Your answer should consist only of the lines below from the one with "C2 Si1 Ta1 (P3m1), neutral" through the one with "P3 Ru3 Sc1 Zr2", copied exactly.
Top of Data section
Calculated properties

Mo2 W1 (P3̄m1), +1.2% in-plane biaxial strain, (0001)-oriented (pseudocubic {111}) by PBEsol => density of electronic states g(E) within roughly 0.4 eV on either side of the Fermi level 0.609 states/eV per atom
Mo1 Nb1 S8 W2 (P6̄m2), P at the S position (P(S)) (site 1 of 4), 1-in-24 replacement by PBE+D3(BJ) (remark: doubtful) => density of electronic states g(E) within roughly 0.4 eV on either side of the Fermi level 0.264 states/eV per atom
C2 Si1 Ta1 (P3m1), neutral Ta-on-Si antisite defect (Ta(Si)) (site 1 of 3), 36-atom simulation cell by LDA => density of electronic states g(E) within roughly 0.4 eV on either side of the Fermi level 0.363 states/eV per atom
P3 Ru3 Sc1 Zr2 (Amm2) by rSCAN => density of electronic states g(E) within roughly 0.4 eV on either side of the Fermi level 0.483 states/eV per atom
molybdenum mononitride (MoN) (P3m1), neutral O interstitial (Oᵢ), 36-atom simulation cell by r2SCAN+rVV10 => density of electronic states g(E) within roughly 0.4 eV on either side of the Fermi level 0.423 states/eV per atom
N3 Ti1 Zr2 (P3̄m1) by TPSS => density of electronic states g(E) within roughly 0.4 eV on either side of the Fermi level 0.345 states/eV per atom
As1 Si1 Ta1 (P4/nmm), +1% biaxial strain in the (001) plane by PBE => density of electronic states g(E) within roughly 0.4 eV on either side of the Fermi level 0.244 states/eV per atom
Al9 Ba1 Fe2 (P6/mmm), neutral Al self-interstitial (Alᵢ), 24-atom simulation cell by PBEsol => density of electronic states g(E) within roughly 0.4 eV on either side of the Fermi level 0.436 states/eV per atom
ruthenia (RuO₂) (Pa3̄) by PBE => density of electronic states g(E) within roughly 0.4 eV on either side of the Fermi level 0.491 states/eV per atom
ZrTaSnSe4S2, sheet by PBEsol => density of electronic states g(E) within roughly 0.4 eV on either side of the Fermi level 0.275 states/eV per atom
Cu6 Pt1 Rh1 (P6̄m2), neutral Pt-on-Cu antisite defect (Pt(Cu)) (site 1 of 2), 24-atom simulation cell by PBEsol => density of electronic states g(E) within roughly 0.4 eV on either side of the Fermi level 0.664 states/eV per atom
yttrium dialuminide (YAl₂) (Fd3̄m) by r²SCAN => density of electronic states g(E) within roughly 0.4 eV on either side of the Fermi level 0.468 states/eV per atom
Bottom of Data section
• _Result for this task_:
C2 Si1 Ta1 (P3m1), neutral Ta-on-Si antisite defect (Ta(Si)) (site 1 of 3), 36-atom simulation cell by LDA => density of electronic states g(E) within roughly 0.4 eV on either side of the Fermi level 0.363 states/eV per atom
P3 Ru3 Sc1 Zr2 (Amm2) by rSCAN => density of electronic states g(E) within roughly 0.4 eV on either side of the Fermi level 0.483 states/eV per atom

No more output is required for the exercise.